## [Work order]
Everything from the line holding "SiGe(110)–NbH$_2$ interface" through the last line of the listing needs to be repeated exactly, with no other lines.
[Data records Boundary: Start]
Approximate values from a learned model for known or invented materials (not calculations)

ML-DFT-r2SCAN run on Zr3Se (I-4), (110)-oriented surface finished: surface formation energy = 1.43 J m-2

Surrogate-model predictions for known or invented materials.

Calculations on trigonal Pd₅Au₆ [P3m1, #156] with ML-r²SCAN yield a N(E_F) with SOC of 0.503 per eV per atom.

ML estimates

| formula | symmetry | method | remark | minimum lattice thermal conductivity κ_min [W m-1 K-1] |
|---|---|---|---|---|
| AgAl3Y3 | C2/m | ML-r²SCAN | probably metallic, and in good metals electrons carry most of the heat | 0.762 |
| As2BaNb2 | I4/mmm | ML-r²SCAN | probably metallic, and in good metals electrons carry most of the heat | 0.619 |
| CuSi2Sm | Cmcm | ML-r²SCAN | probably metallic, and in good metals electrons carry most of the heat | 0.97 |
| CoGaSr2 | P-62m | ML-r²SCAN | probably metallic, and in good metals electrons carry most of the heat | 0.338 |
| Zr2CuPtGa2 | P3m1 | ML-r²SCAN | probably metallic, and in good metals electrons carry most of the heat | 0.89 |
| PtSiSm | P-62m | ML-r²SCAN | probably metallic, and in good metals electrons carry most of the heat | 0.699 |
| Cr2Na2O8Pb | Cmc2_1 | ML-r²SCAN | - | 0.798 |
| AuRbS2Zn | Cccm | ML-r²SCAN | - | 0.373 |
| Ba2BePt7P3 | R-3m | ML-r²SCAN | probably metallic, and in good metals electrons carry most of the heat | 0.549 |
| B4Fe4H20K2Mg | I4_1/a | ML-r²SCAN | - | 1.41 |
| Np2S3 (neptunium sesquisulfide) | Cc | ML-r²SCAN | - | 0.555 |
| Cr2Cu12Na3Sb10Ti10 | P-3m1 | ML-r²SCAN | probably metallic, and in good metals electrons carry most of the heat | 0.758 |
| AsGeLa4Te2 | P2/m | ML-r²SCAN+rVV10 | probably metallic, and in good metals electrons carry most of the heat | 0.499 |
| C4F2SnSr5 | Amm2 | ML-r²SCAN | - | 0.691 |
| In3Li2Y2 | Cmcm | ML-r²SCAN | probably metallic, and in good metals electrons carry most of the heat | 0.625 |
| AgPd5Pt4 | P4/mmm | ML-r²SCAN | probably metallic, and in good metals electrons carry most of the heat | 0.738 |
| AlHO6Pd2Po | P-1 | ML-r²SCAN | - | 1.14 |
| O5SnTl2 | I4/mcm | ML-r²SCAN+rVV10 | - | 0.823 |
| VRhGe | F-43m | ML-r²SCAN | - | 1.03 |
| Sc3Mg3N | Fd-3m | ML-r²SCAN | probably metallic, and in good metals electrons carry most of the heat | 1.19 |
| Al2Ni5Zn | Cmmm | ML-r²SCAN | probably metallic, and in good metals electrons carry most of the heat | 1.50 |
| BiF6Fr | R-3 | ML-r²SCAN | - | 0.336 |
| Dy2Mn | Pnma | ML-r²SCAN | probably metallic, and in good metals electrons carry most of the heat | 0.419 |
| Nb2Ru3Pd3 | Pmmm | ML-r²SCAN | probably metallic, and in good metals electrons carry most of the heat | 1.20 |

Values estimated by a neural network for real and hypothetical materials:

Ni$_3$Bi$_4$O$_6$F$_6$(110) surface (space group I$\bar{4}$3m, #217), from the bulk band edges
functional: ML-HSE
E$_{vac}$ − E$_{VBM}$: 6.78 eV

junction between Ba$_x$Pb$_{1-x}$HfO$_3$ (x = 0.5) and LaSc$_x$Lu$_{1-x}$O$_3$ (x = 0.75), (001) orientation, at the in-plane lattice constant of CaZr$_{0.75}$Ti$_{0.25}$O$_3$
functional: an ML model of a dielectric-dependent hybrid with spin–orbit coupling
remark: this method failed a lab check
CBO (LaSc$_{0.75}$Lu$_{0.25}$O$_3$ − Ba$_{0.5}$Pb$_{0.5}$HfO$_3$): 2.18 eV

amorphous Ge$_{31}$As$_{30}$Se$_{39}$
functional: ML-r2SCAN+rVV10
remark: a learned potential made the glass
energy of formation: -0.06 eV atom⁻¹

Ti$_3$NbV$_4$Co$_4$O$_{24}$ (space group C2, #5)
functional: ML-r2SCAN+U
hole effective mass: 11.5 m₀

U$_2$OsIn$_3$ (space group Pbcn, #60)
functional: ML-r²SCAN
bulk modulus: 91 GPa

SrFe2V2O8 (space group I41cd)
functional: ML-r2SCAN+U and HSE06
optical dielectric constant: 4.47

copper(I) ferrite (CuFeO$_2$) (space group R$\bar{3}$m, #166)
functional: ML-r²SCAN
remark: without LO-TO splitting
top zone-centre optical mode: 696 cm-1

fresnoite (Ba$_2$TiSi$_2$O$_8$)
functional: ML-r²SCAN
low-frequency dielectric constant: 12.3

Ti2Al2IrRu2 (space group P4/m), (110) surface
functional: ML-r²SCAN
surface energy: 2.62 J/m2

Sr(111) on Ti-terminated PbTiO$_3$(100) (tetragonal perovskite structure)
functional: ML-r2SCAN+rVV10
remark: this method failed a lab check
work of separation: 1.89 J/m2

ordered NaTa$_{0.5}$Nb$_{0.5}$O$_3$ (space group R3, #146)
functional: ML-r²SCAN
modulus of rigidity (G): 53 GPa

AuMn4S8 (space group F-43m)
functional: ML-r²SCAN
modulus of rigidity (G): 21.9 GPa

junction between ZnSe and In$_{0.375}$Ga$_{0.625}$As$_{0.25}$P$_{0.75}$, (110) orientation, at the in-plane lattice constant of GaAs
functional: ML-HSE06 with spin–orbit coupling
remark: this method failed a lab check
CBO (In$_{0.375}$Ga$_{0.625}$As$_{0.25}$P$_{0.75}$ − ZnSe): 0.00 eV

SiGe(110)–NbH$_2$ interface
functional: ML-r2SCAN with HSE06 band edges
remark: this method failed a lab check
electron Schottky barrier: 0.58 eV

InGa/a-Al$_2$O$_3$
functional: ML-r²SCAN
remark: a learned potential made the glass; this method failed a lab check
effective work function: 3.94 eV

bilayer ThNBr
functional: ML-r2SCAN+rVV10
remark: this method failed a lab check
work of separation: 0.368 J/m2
[Data records Boundary: End]
## [Answer to this task]
SiGe(110)–NbH$_2$ interface
functional: ML-r2SCAN with HSE06 band edges
remark: this method failed a lab check
electron Schottky barrier: 0.58 eV

InGa/a-Al$_2$O$_3$
functional: ML-r²SCAN
remark: a learned potential made the glass; this method failed a lab check
effective work function: 3.94 eV

bilayer ThNBr
functional: ML-r2SCAN+rVV10
remark: this method failed a lab check
work of separation: 0.368 J/m2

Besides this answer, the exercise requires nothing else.